■ Task details
At the line with "[GGA-PBE] monoclinic MnFeAlSb", start copying; carry on through the last line of the material below, exactly as written, and stop there.

■ Task data
First-principles data

[GGA-PBE] monoclinic MnFeAlSb (space group P21): magnetic moment per atom = 0.8 μ_B/atom
[PBE+D2] rutile iron(II) fluoride (space group P42/mnm), +1% biaxial strain parallel to (001): magnetic moment per atom = 0.0 μ_B/atom [experiment: FeF2 (amorphous): saturation moment per atom 1.3 μB (film, approximate; saturated at high field, below 21 K, magnetization)]
[DFT-LDA] MnFeNi6 (space group Fm-3m), -2.25% biaxial strain in the (001) plane: magnetic moment per atom = 1.2 μ_B/atom
[GGA-PBEsol] tetragonal Fe3Co2Ni7 (space group P-4m2), +1.2% biaxial strain parallel to (001): magnetic moment per atom = 1.3 μ_B/atom
[GGA-PBEsol] Gd2GeSi (space group Amm2), -1.6% biaxial strain in the (001) plane: magnetic moment per atom = 3.6 μ_B/atom
[AM05] Pd3Ni5 (space group Pm), +2.4% biaxial strain in the (001) plane: magnetic moment per atom = 0.6 μ_B/atom
[r²SCAN] CdCr2Te4 (space group Fd-3m): magnetic moment per atom = 0.9 μ_B/atom
[GGA-PBE] rhombohedral VCr2AlO6 (space group R3), +2% biaxial strain parallel to (0001) (remark: not the ground state): magnetic moment per atom = 0.8 μ_B/atom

■ Answer space
[GGA-PBE] monoclinic MnFeAlSb (space group P21): magnetic moment per atom = 0.8 μ_B/atom
[PBE+D2] rutile iron(II) fluoride (space group P42/mnm), +1% biaxial strain parallel to (001): magnetic moment per atom = 0.0 μ_B/atom [experiment: FeF2 (amorphous): saturation moment per atom 1.3 μB (film, approximate; saturated at high field, below 21 K, magnetization)]
[DFT-LDA] MnFeNi6 (space group Fm-3m), -2.25% biaxial strain in the (001) plane: magnetic moment per atom = 1.2 μ_B/atom
[GGA-PBEsol] tetragonal Fe3Co2Ni7 (space group P-4m2), +1.2% biaxial strain parallel to (001): magnetic moment per atom = 1.3 μ_B/atom
[GGA-PBEsol] Gd2GeSi (space group Amm2), -1.6% biaxial strain in the (001) plane: magnetic moment per atom = 3.6 μ_B/atom
[AM05] Pd3Ni5 (space group Pm), +2.4% biaxial strain in the (001) plane: magnetic moment per atom = 0.6 μ_B/atom
[r²SCAN] CdCr2Te4 (space group Fd-3m): magnetic moment per atom = 0.9 μ_B/atom
[GGA-PBE] rhombohedral VCr2AlO6 (space group R3), +2% biaxial strain parallel to (0001) (remark: not the ground state): magnetic moment per atom = 0.8 μ_B/atom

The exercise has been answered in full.